*Task directions*:
In the listing that follows, the lines starting at the one containing "ZnBSbTe (R3m) by" and ending at the one containing "Sb2TeS2 (R-3m) by" are to be returned exactly, both boundary lines included, and no others.

*Data to use*:
ML estimates.

crystal & theory & remark & result \\
\hline
CuPd(110) on top of lanthanum oxychloride (001) (matlockite structure) & ML-r2SCAN+rVV10 with HSE06 band edges & - & electron barrier 1.97 eV \\
amorphous (Si$_{0.69}$Zr$_{0.31}$)O$_2$ & ML-r2SCAN with HSE06's shift & a learned potential made the glass; this method failed a lab check & estimated Tauc gap 5.86 eV \\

compound	symmetry	case	functional	remark	result
a-(HfO2)0.54(GeO2)0.33(MgO)0.13	-	-	ML-r²SCAN+rVV10	a learned potential made the glass	Young's modulus 118 GPa
a-(Al2O3)0.376(HfO2)0.496(Ta2O5)0.128	-	-	ML-r²SCAN+rVV10	a learned potential made the glass	density 6.60 g/cm³
Sn(101)/single-layer GeS junction	-	-	ML-r²SCAN+rVV10	-	unrelaxed work of separation 0.46 J/m²
tetragonal Zr3Al10Au2	P4_2/mmc, No. 131	(111) facet	ML-RPBE	-	adsorption energy of OH by RPBE -1.32 eV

PbUCl6 (P-31c) by ML-r2SCAN+U+rVV10 and HSE06 => static dielectric constant ε0 10.1
CsRbNaSb (P-3m1) by ML-r2SCAN and r2SCAN+rVV10 => static dielectric constant ε0 11.4
In6Ag6Te9SeS2 (P-1) by ML-r2SCAN and r2SCAN+rVV10 => static dielectric constant ε0 12.6
Al25Sb6As9S15 (P31c) by ML-DFT-r2SCAN => static dielectric constant ε0 8.8
NaLuW2O8 (sodium lutetium double tungstate) (P2/c) by ML-DFT-r2SCAN => static dielectric constant ε0 12.7
CsLiMnTe2 (I-4m2) by ML-r2SCAN+rVV10 and HSE06 => static dielectric constant ε0 8.2
CaS3O9 (P21) by ML-DFT-r2SCAN => static dielectric constant ε0 5.21
Mn2Ti3O8 (C2/m) by ML-r2SCAN+U and HSE06 => static dielectric constant ε0 37.9
Ga7Co3As4O25 (Pnma) by ML-DFT-r2SCAN => static dielectric constant ε0 12.0
cubic zirconium vanadate (Pa-3) by ML-r2SCAN+U => static dielectric constant ε0 17.1
ZnBSbTe (R3m) by ML-DFT-HSE06 => static dielectric constant ε0 11.5
CaTl2O4 (Fd-3m) by ML-DFT-HSE06 => static dielectric constant ε0 12.2
RbY3Cr4F18 (Pmn21) by ML-r2SCAN+U and HSE06 => static dielectric constant ε0 7.8
Sb2TeS2 (R-3m) by ML-r2SCAN and r2SCAN+rVV10 => static dielectric constant ε0 204
Rb4CdV5O15F (P4) by ML-DFT-r2SCAN => static dielectric constant ε0 10.3
Ga4V2O11 (P213) by ML-DFT-r2SCAN => static dielectric constant ε0 8.9
K2Ca3Si3O10 (P-1) by ML-DFT-r2SCAN => static dielectric constant ε0 8.7
BaSr2WO6 (C2/m) by ML-r2SCAN+U and HSE06 => static dielectric constant ε0 21.2
FeSb2S4 (Pnma) by ML-HSEsol => static dielectric constant ε0 32.6
Ta2Te2O11 (P21/c) by ML-PBE0 => static dielectric constant ε0 20.8
NdCrSeO6 (P21/c) by ML-r2SCAN+U and HSE06 => static dielectric constant ε0 12.7
Li2AcInSe4 (I-42m) by ML-DFT-r2SCAN => static dielectric constant ε0 13.9
RbTaO3 (rubidium tantalate) (Pm-3m) by ML-r2SCAN and HSE06 => static dielectric constant ε0 92
NaBS2 (R-3c) by ML-DFT-r2SCAN => static dielectric constant ε0 8.3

{"formula": "Al₉Ge₁₆Mn₃Rh₁₂", "sg": "R3̄m", "xc": "ML-r2SCAN", "predicted band-gap energy [eV]": 0.00}
{"formula": "EuAgP2", "sg": "P4/nmm", "xc": "ML-r2SCAN", "predicted band-gap energy [eV]": 0.00}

*Answer section*:
ZnBSbTe (R3m) by ML-DFT-HSE06 => static dielectric constant ε0 11.5
CaTl2O4 (Fd-3m) by ML-DFT-HSE06 => static dielectric constant ε0 12.2
RbY3Cr4F18 (Pmn21) by ML-r2SCAN+U and HSE06 => static dielectric constant ε0 7.8
Sb2TeS2 (R-3m) by ML-r2SCAN and r2SCAN+rVV10 => static dielectric constant ε0 204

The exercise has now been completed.